» **WORK TASK**:
Retype the records below exactly as they appear.
#####
Estimated by a model fitted to DFT

| crystal | method | remark | work of separation [J/m²] |
|---|---|---|---|
| trigonal BaMg2P2(10-11) with a body-centered cubic Mo(100) overlayer | ML-r²SCAN+rVV10 | this method failed a lab check: work of separation | 1.65 |
| hexagonal WC(10-11) with a tetragonal ZrH2(101) overlayer | ML-r²SCAN+rVV10 | - | 3.31 |
| Al3Sc(111) on S-ended Ti2SC(0001) (211 MAX structure) | ML-r²SCAN+rVV10 | this method has passed no lab check, and failed one on pairs that react | 1.94 |
| Fm-3m Cu(111) on P6/mmm MgB2(0001) | ML-r²SCAN+rVV10 | - | 3.98 |
| CrSi2-type TaGe2(10-10) with a tetragonal TaAs(001) overlayer | ML-r²SCAN+rVV10 | - | 4.3 |
| Na(110) on MgAl2O4(001) | ML-r²SCAN+rVV10 | this method failed a lab check: a work of adhesion's change between two substrates | 0.41 |
| orthorhombic BaBr2(100) with an A15 W(100) overlayer | ML-r²SCAN+rVV10 | this method failed a lab check: work of separation | 0.91 |
| hexagonal MgTe(10-10) with an α-Tl(10-10) overlayer | ML-r²SCAN+rVV10 | this method failed a lab check: work of separation | 0.44 |
| rhombohedral BaTiF6(11-20) with a cubic Rb2TeCl6(111) overlayer | ML-r²SCAN+rVV10 | - | 0.3 |
| orthorhombic Nb2C(100) with a hexagonal Mn5Ge3(10-10) overlayer | ML-r²SCAN+rVV10 | - | 3.12 |
| cubic ScNiSb(110) with a hexagonal MoP(10-10) overlayer | ML-r²SCAN+rVV10 | this method failed a lab check: work of separation | 2.18 |
| cubic ZrMo2(100) with a cubic MgAu(100) overlayer | ML-r²SCAN+rVV10 | - | 3.2 |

Calculated results with some random noise added

approximate HSE06 gives Sc-site Al in cubic Sc₂O₃ a transition level above valence band (0/-1) of 6.03 eV.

Estimated by a model fitted to DFT

m-HfO₂, (Cu(Hf)–Lu(Hf)) defect complex | ML-estimated HSE06 | pair binding energy (positive means attraction) for neutral defects 1.02 eV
#####
» **EXPECTED OUTPUT**:
Estimated by a model fitted to DFT

| crystal | method | remark | work of separation [J/m²] |
|---|---|---|---|
| trigonal BaMg2P2(10-11) with a body-centered cubic Mo(100) overlayer | ML-r²SCAN+rVV10 | this method failed a lab check: work of separation | 1.65 |
| hexagonal WC(10-11) with a tetragonal ZrH2(101) overlayer | ML-r²SCAN+rVV10 | - | 3.31 |
| Al3Sc(111) on S-ended Ti2SC(0001) (211 MAX structure) | ML-r²SCAN+rVV10 | this method has passed no lab check, and failed one on pairs that react | 1.94 |
| Fm-3m Cu(111) on P6/mmm MgB2(0001) | ML-r²SCAN+rVV10 | - | 3.98 |
| CrSi2-type TaGe2(10-10) with a tetragonal TaAs(001) overlayer | ML-r²SCAN+rVV10 | - | 4.3 |
| Na(110) on MgAl2O4(001) | ML-r²SCAN+rVV10 | this method failed a lab check: a work of adhesion's change between two substrates | 0.41 |
| orthorhombic BaBr2(100) with an A15 W(100) overlayer | ML-r²SCAN+rVV10 | this method failed a lab check: work of separation | 0.91 |
| hexagonal MgTe(10-10) with an α-Tl(10-10) overlayer | ML-r²SCAN+rVV10 | this method failed a lab check: work of separation | 0.44 |
| rhombohedral BaTiF6(11-20) with a cubic Rb2TeCl6(111) overlayer | ML-r²SCAN+rVV10 | - | 0.3 |
| orthorhombic Nb2C(100) with a hexagonal Mn5Ge3(10-10) overlayer | ML-r²SCAN+rVV10 | - | 3.12 |
| cubic ScNiSb(110) with a hexagonal MoP(10-10) overlayer | ML-r²SCAN+rVV10 | this method failed a lab check: work of separation | 2.18 |
| cubic ZrMo2(100) with a cubic MgAu(100) overlayer | ML-r²SCAN+rVV10 | - | 3.2 |

Calculated results with some random noise added

approximate HSE06 gives Sc-site Al in cubic Sc₂O₃ a transition level above valence band (0/-1) of 6.03 eV.

Estimated by a model fitted to DFT

m-HfO₂, (Cu(Hf)–Lu(Hf)) defect complex | ML-estimated HSE06 | pair binding energy (positive means attraction) for neutral defects 1.02 eV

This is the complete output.